## ACTIVITY
Write down exactly the lines of the listing below, beginning with the one containing "Rh 7.637 5.095 11.405" and closing with the final line.

## INPUT MATERIAL
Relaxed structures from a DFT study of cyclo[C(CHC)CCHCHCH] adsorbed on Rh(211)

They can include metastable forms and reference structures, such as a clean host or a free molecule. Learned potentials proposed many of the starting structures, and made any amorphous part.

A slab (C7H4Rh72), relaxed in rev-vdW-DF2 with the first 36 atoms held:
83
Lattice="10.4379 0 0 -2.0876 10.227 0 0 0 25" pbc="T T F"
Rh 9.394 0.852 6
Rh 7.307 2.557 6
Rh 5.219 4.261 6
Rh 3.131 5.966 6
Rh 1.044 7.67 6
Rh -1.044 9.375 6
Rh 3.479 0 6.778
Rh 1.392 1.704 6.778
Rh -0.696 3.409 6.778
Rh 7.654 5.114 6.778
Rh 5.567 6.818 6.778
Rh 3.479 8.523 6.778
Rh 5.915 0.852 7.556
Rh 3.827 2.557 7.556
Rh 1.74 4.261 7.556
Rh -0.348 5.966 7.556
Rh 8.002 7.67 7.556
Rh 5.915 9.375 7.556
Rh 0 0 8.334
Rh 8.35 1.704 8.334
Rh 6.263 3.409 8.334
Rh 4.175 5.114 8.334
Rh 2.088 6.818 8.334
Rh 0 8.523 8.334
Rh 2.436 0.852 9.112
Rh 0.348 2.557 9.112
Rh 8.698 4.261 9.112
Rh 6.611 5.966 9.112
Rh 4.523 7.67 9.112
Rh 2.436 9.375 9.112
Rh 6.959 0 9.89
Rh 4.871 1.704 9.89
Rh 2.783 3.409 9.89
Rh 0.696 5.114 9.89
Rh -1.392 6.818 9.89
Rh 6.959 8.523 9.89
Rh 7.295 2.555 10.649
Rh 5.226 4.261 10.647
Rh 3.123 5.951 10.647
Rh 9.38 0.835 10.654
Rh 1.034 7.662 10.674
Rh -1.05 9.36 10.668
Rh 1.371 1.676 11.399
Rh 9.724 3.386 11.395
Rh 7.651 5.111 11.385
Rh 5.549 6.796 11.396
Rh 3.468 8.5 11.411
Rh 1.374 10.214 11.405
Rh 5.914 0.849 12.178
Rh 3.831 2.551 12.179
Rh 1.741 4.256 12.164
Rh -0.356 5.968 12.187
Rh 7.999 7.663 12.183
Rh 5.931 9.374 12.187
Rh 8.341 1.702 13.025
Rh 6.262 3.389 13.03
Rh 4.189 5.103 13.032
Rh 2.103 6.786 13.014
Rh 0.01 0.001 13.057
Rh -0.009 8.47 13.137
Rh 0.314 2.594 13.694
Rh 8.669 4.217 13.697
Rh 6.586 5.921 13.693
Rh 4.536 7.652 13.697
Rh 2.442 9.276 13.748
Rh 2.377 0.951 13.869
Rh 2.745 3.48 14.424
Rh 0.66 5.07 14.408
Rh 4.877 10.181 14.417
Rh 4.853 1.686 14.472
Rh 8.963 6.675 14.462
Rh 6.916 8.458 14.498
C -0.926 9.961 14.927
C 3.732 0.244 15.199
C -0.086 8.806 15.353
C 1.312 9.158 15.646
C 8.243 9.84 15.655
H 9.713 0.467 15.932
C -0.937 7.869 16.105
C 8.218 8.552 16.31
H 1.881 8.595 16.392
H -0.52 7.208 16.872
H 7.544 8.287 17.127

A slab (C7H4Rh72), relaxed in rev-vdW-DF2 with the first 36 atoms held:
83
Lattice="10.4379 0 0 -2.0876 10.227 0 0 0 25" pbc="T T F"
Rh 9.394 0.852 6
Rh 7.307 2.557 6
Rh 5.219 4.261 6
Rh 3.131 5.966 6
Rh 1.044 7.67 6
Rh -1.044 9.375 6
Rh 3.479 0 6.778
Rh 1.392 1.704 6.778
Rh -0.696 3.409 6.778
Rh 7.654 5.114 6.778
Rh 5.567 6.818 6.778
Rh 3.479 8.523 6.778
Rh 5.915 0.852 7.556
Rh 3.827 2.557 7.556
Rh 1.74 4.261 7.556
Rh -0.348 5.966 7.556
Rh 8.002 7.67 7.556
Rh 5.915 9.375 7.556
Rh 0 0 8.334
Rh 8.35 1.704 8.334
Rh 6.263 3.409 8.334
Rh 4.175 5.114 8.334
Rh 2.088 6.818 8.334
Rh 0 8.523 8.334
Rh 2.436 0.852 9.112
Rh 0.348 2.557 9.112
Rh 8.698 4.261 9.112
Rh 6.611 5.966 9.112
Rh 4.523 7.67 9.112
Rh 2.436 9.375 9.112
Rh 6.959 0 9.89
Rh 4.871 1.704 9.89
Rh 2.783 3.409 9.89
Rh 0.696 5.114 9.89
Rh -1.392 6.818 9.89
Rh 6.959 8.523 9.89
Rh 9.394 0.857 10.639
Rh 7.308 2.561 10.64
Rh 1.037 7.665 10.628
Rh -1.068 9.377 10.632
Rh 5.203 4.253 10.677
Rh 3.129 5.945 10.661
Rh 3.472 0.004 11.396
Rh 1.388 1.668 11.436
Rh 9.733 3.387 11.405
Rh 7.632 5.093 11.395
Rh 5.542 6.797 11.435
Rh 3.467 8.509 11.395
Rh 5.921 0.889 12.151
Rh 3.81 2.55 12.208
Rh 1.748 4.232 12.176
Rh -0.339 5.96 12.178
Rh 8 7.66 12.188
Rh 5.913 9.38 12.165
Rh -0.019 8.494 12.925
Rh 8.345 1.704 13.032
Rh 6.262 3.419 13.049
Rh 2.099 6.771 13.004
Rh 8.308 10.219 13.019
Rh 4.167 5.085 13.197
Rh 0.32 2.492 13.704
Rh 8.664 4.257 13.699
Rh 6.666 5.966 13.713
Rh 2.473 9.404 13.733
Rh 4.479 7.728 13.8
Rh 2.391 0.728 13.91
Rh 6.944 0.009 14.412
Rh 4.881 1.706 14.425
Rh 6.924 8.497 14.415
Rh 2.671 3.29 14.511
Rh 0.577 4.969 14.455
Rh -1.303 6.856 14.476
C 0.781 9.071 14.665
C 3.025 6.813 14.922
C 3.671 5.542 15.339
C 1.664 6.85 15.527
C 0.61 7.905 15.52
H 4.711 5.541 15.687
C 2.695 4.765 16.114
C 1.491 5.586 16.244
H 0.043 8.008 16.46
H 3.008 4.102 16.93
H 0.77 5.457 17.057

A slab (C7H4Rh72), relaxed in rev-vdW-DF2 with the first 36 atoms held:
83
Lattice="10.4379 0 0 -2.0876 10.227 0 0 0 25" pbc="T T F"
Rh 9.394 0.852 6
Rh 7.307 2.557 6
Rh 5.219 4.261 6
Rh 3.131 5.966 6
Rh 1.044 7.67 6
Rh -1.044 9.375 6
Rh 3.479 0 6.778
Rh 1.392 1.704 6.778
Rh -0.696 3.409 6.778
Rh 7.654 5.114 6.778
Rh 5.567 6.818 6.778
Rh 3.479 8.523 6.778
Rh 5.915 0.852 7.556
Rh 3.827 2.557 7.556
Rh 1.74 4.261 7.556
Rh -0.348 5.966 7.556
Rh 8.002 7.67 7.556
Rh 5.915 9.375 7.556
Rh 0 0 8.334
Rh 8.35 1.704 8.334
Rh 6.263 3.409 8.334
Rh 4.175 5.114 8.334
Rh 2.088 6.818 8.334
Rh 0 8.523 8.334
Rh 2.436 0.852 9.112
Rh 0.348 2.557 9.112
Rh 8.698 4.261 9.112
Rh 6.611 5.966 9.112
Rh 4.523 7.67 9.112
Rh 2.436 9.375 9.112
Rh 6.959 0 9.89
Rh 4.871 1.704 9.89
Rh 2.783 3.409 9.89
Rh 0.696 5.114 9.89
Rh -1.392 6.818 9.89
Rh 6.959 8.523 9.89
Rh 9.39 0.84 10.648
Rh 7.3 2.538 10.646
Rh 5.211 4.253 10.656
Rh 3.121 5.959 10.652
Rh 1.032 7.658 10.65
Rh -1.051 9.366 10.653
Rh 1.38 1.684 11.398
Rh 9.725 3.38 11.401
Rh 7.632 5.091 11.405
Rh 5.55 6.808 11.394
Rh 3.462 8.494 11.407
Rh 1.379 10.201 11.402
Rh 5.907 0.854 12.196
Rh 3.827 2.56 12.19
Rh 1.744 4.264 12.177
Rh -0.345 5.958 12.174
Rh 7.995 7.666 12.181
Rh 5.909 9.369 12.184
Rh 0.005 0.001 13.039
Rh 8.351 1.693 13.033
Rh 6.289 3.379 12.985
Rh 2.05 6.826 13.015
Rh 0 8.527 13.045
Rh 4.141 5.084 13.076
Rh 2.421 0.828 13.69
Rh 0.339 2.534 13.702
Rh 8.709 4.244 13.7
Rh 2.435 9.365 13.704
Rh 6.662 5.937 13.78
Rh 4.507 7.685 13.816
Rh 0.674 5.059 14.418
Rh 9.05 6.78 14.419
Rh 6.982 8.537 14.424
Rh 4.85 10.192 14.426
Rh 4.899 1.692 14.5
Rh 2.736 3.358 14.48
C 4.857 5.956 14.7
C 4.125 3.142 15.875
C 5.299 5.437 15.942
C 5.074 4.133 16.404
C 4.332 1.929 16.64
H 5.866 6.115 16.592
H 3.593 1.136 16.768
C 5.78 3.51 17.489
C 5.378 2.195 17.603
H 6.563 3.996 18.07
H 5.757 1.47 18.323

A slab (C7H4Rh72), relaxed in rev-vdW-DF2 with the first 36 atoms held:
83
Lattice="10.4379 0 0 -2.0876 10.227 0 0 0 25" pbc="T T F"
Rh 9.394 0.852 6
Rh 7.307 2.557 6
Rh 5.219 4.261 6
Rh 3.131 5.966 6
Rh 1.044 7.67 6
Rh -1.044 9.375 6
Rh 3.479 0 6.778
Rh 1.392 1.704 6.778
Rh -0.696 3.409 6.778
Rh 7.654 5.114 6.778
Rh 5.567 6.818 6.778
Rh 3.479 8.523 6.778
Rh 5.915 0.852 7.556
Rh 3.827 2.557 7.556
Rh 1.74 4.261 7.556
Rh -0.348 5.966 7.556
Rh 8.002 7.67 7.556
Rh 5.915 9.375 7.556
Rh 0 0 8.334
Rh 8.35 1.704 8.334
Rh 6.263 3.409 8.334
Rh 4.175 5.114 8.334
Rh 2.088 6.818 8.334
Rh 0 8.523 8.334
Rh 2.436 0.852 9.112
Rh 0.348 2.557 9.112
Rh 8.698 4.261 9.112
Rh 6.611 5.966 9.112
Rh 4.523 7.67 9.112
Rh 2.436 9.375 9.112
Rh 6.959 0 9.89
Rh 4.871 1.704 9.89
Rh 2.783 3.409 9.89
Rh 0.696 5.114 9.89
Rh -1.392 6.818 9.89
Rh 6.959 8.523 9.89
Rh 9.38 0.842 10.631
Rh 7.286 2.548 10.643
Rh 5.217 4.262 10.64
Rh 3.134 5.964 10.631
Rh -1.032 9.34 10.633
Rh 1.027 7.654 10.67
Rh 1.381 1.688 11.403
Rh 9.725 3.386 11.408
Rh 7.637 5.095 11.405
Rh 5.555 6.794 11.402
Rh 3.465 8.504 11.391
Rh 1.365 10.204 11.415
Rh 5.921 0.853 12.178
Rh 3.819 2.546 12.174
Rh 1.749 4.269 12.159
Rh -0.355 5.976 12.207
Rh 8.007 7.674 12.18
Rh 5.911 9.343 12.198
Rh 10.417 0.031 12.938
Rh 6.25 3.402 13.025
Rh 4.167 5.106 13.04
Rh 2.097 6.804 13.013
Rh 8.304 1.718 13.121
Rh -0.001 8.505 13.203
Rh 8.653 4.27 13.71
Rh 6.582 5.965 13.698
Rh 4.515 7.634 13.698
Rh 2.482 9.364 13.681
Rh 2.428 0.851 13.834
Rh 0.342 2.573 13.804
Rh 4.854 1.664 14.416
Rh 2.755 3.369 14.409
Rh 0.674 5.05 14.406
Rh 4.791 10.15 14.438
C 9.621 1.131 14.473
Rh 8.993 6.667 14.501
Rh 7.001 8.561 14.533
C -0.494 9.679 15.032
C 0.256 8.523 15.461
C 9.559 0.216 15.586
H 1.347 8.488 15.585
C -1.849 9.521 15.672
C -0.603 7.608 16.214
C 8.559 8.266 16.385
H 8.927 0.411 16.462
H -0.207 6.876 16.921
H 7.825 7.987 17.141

## RESULT FOR THIS EXERCISE
Rh 7.637 5.095 11.405
Rh 5.555 6.794 11.402
Rh 3.465 8.504 11.391
Rh 1.365 10.204 11.415
Rh 5.921 0.853 12.178
Rh 3.819 2.546 12.174
Rh 1.749 4.269 12.159
Rh -0.355 5.976 12.207
Rh 8.007 7.674 12.18
Rh 5.911 9.343 12.198
Rh 10.417 0.031 12.938
Rh 6.25 3.402 13.025
Rh 4.167 5.106 13.04
Rh 2.097 6.804 13.013
Rh 8.304 1.718 13.121
Rh -0.001 8.505 13.203
Rh 8.653 4.27 13.71
Rh 6.582 5.965 13.698
Rh 4.515 7.634 13.698
Rh 2.482 9.364 13.681
Rh 2.428 0.851 13.834
Rh 0.342 2.573 13.804
Rh 4.854 1.664 14.416
Rh 2.755 3.369 14.409
Rh 0.674 5.05 14.406
Rh 4.791 10.15 14.438
C 9.621 1.131 14.473
Rh 8.993 6.667 14.501
Rh 7.001 8.561 14.533
C -0.494 9.679 15.032
C 0.256 8.523 15.461
C 9.559 0.216 15.586
H 1.347 8.488 15.585
C -1.849 9.521 15.672
C -0.603 7.608 16.214
C 8.559 8.266 16.385
H 8.927 0.411 16.462
H -0.207 6.876 16.921
H 7.825 7.987 17.141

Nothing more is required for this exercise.